Your assignment:
From the line with "O 3.75 4.015 5.243" through the line with "O -3.261 4.52 12.941", repeat the entries verbatim, both end lines included, and add nothing.

(Task material Opens)

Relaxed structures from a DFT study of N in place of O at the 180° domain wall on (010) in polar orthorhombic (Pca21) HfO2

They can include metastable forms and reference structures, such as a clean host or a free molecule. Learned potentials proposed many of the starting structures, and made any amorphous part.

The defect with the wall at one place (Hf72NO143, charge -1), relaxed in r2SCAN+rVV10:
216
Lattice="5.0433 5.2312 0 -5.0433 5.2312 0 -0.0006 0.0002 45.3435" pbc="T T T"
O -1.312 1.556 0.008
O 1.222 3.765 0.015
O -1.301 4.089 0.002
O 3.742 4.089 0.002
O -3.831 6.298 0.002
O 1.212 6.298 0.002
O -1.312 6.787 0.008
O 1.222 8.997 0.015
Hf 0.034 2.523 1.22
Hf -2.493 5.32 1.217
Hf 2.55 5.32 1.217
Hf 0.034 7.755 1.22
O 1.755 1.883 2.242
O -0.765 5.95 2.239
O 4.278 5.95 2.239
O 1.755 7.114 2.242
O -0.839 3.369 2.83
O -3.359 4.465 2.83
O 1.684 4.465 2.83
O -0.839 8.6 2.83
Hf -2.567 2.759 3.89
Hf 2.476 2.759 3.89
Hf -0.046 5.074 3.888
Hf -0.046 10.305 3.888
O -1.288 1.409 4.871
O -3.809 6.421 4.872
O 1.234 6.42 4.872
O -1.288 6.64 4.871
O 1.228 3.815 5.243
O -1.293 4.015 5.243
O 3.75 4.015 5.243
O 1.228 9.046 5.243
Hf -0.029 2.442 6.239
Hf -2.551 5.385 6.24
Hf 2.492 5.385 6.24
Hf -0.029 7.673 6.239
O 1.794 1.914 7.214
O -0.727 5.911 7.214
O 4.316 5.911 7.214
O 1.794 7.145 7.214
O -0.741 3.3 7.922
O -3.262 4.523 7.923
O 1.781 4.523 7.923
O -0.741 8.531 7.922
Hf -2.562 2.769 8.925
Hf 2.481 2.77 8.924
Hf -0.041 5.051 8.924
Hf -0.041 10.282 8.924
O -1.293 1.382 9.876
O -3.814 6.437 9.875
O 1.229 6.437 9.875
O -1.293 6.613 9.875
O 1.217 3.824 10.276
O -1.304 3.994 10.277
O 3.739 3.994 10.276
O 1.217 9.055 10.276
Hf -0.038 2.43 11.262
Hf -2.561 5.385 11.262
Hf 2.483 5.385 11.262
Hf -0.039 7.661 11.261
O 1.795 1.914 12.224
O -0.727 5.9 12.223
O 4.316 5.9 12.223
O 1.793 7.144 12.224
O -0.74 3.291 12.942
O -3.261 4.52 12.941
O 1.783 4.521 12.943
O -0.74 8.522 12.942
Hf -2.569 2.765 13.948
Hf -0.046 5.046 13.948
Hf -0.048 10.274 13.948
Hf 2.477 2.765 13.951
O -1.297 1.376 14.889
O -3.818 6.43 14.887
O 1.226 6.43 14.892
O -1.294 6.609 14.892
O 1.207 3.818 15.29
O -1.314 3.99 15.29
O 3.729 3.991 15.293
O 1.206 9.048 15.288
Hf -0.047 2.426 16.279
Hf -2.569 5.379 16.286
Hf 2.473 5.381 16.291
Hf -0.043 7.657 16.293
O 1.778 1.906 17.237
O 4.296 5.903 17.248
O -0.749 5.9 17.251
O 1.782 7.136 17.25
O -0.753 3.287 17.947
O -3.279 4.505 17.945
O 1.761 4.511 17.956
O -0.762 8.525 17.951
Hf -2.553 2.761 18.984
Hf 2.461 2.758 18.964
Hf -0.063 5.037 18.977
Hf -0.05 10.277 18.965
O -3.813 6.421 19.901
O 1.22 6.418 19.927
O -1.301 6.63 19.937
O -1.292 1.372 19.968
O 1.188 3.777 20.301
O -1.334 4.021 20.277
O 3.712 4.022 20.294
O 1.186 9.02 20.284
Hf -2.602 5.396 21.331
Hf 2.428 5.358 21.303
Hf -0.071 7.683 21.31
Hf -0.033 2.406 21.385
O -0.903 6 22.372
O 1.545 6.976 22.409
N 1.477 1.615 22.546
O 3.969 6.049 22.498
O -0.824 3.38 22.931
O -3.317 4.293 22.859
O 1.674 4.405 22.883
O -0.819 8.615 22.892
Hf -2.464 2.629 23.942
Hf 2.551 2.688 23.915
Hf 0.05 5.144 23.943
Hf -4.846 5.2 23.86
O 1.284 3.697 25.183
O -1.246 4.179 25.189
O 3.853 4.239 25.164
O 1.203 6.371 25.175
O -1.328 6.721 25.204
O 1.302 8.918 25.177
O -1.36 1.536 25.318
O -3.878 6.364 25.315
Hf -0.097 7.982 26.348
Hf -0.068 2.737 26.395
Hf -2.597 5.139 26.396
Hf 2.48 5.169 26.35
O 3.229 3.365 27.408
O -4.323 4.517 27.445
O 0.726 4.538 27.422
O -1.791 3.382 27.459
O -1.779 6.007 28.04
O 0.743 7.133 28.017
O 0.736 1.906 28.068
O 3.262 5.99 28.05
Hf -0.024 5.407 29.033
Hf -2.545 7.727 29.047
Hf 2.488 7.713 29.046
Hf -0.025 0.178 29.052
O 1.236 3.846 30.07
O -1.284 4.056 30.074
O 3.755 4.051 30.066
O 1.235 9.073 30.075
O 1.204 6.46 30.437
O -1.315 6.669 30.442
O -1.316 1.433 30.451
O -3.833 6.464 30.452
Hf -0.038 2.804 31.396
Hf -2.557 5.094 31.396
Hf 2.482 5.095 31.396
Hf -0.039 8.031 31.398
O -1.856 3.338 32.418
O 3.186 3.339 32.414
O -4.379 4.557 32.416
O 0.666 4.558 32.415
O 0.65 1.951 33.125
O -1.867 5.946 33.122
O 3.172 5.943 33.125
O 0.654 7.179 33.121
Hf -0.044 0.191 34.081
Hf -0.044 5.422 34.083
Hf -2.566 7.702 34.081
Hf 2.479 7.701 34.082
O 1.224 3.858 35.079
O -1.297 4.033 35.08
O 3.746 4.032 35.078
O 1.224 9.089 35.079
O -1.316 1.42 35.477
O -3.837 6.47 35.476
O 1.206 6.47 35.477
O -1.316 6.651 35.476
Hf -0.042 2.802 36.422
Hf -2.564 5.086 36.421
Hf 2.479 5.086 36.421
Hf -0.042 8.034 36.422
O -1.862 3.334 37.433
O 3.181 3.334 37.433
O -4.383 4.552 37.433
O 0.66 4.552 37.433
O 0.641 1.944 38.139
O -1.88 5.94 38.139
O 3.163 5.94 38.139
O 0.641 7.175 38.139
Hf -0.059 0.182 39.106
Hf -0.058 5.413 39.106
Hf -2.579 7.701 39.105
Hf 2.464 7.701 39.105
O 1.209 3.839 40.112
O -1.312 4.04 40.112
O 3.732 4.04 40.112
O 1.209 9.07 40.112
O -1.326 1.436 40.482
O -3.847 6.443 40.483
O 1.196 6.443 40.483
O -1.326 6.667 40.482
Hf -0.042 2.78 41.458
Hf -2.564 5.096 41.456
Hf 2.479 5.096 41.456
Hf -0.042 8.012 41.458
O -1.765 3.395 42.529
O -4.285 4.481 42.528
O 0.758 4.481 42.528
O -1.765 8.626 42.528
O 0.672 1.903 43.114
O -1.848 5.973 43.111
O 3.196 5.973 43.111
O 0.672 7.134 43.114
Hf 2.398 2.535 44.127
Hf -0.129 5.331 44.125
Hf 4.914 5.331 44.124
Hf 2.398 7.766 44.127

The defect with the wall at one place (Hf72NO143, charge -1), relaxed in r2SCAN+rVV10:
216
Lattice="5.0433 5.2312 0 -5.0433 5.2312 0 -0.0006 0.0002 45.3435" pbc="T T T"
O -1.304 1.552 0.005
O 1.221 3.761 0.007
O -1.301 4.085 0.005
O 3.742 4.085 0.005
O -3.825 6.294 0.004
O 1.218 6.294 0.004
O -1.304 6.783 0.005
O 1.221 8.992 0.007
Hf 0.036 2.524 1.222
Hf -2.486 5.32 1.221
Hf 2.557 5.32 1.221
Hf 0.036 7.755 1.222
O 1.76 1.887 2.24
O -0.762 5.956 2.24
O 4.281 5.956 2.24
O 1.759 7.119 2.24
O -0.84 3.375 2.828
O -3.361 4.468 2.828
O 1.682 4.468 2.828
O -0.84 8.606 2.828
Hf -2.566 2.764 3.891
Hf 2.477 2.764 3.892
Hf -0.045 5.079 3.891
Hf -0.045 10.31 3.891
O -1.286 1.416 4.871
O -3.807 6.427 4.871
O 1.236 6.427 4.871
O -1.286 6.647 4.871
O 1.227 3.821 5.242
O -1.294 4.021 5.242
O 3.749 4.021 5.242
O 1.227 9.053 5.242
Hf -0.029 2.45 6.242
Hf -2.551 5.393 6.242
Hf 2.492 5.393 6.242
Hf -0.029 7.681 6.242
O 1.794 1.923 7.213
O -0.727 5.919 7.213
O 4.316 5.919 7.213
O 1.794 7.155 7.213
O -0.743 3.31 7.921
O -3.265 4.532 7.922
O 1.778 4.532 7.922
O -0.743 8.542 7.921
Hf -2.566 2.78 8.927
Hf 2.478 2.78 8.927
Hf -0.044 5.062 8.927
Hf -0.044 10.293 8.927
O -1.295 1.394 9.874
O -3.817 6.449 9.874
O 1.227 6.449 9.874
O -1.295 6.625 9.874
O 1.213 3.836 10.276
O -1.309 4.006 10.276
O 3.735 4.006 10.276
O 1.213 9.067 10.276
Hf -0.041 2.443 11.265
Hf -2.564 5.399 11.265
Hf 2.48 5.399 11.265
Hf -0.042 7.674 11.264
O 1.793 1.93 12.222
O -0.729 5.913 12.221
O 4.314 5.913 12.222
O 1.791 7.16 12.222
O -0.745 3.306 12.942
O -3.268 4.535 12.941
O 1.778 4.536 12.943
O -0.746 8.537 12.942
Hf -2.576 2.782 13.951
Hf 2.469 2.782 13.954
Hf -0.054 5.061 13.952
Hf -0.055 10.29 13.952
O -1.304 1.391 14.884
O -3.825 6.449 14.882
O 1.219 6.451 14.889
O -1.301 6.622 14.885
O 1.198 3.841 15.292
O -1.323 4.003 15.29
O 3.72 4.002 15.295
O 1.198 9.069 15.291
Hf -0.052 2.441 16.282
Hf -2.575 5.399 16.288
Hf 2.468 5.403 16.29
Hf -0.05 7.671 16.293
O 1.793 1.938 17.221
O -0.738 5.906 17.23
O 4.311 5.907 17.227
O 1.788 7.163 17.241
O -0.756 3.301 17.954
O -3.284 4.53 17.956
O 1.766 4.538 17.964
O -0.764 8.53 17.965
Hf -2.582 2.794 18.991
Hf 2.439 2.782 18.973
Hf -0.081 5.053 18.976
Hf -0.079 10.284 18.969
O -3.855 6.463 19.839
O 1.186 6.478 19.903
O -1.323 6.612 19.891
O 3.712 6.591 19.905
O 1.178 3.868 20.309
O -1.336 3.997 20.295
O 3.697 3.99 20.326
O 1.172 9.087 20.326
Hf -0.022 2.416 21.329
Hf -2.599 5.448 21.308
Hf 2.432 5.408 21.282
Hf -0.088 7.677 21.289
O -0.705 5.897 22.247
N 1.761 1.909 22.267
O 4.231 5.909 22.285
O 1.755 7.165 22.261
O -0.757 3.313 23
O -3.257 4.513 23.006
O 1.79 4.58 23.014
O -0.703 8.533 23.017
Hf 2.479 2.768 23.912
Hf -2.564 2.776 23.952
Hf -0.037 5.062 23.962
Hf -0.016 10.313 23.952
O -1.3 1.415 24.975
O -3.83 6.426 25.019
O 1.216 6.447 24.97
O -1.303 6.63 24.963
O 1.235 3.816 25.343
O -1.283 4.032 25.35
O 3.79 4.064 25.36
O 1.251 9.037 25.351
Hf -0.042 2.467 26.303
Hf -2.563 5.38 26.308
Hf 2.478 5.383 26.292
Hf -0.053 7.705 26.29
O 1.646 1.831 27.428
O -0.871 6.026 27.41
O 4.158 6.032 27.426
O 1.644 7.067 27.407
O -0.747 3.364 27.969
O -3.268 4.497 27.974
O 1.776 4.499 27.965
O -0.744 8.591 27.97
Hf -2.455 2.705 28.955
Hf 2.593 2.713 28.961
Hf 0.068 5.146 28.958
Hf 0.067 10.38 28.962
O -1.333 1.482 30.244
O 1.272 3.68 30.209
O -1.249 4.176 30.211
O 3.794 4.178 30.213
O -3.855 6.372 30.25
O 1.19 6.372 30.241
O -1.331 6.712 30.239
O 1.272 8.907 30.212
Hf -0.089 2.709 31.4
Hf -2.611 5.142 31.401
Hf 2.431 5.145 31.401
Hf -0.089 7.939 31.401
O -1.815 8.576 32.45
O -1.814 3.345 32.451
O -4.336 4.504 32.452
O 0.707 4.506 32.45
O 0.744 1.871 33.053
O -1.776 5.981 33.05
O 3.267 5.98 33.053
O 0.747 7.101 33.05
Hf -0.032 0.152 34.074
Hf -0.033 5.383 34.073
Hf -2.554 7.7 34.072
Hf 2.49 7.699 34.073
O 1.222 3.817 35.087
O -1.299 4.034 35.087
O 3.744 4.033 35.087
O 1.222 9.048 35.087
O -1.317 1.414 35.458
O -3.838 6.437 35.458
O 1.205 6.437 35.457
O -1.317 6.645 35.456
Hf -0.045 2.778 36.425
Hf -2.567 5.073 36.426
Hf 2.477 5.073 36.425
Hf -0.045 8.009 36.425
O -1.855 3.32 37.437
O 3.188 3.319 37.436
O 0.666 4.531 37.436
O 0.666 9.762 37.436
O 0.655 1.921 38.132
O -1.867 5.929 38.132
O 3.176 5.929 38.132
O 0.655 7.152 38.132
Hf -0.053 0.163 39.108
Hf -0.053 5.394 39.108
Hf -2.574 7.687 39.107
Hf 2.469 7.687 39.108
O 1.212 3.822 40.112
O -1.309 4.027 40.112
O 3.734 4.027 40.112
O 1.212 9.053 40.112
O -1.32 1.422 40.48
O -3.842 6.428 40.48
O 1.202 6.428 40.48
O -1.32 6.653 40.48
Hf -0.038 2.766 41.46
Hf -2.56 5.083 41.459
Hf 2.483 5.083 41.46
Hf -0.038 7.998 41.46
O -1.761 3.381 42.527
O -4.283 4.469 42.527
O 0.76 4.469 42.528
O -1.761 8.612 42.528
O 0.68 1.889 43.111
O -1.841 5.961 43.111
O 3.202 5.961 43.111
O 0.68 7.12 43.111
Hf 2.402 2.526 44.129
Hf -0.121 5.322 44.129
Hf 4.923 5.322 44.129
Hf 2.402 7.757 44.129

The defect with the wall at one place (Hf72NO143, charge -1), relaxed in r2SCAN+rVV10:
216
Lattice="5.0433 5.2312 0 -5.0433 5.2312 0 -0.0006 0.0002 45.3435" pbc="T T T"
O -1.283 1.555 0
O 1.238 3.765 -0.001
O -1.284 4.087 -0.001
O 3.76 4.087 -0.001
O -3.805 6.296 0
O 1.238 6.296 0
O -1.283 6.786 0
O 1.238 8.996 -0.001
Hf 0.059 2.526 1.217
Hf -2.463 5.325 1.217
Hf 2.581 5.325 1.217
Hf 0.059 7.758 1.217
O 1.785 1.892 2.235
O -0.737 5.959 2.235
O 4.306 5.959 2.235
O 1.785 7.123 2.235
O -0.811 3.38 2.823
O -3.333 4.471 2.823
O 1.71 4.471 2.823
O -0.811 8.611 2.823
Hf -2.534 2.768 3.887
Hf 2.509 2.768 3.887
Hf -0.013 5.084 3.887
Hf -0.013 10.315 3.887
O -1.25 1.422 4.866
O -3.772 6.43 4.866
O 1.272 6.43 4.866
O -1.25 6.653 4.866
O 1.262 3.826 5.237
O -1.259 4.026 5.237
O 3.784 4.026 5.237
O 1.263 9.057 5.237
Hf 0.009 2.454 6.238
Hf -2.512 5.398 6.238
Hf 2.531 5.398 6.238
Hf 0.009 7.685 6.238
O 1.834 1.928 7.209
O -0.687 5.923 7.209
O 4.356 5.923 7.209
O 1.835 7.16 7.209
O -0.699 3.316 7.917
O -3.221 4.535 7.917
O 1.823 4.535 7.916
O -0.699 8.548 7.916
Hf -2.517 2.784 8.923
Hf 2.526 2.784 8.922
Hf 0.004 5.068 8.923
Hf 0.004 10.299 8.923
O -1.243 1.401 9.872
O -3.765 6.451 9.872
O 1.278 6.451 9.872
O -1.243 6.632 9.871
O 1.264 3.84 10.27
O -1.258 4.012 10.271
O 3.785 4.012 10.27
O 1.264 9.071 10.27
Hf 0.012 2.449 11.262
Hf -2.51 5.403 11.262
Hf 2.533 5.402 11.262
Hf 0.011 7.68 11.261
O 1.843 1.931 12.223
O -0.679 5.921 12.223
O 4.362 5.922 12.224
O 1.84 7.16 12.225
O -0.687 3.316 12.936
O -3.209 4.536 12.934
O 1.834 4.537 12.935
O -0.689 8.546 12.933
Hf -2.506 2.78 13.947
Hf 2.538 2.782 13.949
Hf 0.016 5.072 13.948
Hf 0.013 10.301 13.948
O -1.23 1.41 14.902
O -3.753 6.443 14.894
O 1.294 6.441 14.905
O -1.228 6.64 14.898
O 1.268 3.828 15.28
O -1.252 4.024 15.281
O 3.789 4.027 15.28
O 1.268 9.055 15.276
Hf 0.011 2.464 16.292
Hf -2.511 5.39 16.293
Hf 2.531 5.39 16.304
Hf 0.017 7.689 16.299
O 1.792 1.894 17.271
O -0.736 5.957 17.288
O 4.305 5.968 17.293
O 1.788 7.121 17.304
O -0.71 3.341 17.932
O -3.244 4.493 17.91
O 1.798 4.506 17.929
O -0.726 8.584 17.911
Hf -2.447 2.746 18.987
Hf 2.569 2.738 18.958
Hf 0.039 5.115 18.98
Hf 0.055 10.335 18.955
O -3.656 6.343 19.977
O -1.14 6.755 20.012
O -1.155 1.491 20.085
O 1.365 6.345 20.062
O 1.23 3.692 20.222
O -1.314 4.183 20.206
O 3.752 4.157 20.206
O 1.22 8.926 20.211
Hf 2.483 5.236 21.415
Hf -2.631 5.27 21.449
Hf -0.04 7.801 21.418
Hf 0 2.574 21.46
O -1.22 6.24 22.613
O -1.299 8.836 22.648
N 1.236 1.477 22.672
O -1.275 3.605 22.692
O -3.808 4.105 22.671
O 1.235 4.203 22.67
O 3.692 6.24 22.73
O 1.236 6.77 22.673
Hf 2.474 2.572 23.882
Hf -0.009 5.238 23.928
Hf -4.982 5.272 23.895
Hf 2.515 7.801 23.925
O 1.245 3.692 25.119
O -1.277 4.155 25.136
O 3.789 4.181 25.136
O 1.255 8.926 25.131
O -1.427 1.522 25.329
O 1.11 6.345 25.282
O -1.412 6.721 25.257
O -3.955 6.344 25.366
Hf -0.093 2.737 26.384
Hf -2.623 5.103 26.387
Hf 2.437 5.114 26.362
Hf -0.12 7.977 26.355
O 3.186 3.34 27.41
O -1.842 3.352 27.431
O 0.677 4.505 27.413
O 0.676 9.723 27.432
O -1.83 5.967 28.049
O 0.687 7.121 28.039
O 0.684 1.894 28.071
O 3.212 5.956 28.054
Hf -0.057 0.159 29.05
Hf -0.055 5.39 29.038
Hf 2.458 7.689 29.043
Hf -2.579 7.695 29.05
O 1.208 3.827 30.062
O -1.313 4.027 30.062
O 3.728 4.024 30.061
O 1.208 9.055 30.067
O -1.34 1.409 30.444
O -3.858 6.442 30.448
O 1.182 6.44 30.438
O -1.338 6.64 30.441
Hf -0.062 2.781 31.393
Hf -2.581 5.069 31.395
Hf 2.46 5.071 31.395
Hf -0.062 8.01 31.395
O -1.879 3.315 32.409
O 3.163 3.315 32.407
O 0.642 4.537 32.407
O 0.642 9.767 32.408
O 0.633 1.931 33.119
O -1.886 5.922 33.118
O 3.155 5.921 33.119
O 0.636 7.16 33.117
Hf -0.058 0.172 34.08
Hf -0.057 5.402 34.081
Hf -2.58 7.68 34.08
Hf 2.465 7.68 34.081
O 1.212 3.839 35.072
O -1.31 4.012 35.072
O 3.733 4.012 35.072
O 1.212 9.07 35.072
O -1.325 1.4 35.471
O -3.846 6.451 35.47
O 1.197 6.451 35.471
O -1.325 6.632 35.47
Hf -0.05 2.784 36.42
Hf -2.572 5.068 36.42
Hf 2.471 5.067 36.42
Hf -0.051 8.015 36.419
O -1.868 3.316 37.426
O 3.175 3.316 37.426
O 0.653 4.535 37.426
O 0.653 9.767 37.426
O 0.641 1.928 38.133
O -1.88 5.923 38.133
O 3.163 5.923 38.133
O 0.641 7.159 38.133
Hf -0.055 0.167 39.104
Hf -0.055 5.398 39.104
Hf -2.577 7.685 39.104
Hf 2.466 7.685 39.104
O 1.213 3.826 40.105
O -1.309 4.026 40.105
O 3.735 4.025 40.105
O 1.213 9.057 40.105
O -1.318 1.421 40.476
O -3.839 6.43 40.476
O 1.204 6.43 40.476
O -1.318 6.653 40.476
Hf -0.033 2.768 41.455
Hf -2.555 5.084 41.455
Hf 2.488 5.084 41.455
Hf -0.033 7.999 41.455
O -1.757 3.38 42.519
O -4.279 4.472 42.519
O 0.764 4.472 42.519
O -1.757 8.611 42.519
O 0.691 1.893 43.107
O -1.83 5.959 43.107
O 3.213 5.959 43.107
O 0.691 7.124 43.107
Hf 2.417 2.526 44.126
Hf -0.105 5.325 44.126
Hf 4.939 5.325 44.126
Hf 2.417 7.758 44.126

(Task material Closes)
(Task material Opens)

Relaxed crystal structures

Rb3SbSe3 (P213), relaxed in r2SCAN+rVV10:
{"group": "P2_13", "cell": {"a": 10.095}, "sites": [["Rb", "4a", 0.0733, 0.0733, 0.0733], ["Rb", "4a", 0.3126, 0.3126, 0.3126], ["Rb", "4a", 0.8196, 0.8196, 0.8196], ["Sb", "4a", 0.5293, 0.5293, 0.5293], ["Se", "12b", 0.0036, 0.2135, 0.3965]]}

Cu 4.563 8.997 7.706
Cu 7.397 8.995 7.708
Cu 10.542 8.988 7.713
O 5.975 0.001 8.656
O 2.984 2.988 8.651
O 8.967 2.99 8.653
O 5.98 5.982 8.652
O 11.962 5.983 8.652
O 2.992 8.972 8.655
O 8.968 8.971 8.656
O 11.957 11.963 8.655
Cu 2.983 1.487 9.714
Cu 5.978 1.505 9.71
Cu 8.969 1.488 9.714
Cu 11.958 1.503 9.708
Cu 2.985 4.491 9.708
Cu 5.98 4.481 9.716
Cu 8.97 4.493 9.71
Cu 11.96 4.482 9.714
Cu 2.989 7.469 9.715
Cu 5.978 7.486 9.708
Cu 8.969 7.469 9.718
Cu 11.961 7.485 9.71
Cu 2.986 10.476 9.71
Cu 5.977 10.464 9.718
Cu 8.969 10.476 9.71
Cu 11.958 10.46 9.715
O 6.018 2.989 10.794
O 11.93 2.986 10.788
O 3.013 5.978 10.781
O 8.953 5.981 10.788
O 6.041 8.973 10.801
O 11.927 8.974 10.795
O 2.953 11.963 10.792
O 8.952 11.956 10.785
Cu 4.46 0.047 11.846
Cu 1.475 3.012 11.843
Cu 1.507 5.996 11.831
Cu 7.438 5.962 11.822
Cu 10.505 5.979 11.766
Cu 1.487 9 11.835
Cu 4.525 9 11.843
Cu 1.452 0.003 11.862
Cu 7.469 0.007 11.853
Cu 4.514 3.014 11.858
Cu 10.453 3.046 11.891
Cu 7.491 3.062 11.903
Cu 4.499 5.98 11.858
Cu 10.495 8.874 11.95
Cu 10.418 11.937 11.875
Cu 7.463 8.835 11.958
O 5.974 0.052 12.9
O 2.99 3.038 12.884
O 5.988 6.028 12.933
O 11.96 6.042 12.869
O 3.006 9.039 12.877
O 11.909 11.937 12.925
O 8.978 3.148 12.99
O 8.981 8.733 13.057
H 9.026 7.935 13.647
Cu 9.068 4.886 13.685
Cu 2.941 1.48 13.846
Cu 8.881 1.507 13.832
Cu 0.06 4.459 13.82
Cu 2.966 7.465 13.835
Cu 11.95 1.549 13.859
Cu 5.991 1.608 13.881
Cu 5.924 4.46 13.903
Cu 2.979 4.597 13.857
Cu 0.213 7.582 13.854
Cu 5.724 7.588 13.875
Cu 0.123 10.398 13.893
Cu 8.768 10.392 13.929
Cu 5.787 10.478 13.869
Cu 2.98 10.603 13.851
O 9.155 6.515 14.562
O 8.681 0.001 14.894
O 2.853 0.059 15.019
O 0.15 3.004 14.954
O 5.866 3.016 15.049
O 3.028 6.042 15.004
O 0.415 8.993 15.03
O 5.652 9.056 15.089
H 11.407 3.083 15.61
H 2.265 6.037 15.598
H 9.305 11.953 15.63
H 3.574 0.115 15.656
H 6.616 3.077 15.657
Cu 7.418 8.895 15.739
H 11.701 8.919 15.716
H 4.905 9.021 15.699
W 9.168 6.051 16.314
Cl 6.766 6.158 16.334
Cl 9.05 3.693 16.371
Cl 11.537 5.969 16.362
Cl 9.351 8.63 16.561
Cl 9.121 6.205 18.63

(Task material Closes)

Solution:
O 3.75 4.015 5.243
O 1.228 9.046 5.243
Hf -0.029 2.442 6.239
Hf -2.551 5.385 6.24
Hf 2.492 5.385 6.24
Hf -0.029 7.673 6.239
O 1.794 1.914 7.214
O -0.727 5.911 7.214
O 4.316 5.911 7.214
O 1.794 7.145 7.214
O -0.741 3.3 7.922
O -3.262 4.523 7.923
O 1.781 4.523 7.923
O -0.741 8.531 7.922
Hf -2.562 2.769 8.925
Hf 2.481 2.77 8.924
Hf -0.041 5.051 8.924
Hf -0.041 10.282 8.924
O -1.293 1.382 9.876
O -3.814 6.437 9.875
O 1.229 6.437 9.875
O -1.293 6.613 9.875
O 1.217 3.824 10.276
O -1.304 3.994 10.277
O 3.739 3.994 10.276
O 1.217 9.055 10.276
Hf -0.038 2.43 11.262
Hf -2.561 5.385 11.262
Hf 2.483 5.385 11.262
Hf -0.039 7.661 11.261
O 1.795 1.914 12.224
O -0.727 5.9 12.223
O 4.316 5.9 12.223
O 1.793 7.144 12.224
O -0.74 3.291 12.942
O -3.261 4.52 12.941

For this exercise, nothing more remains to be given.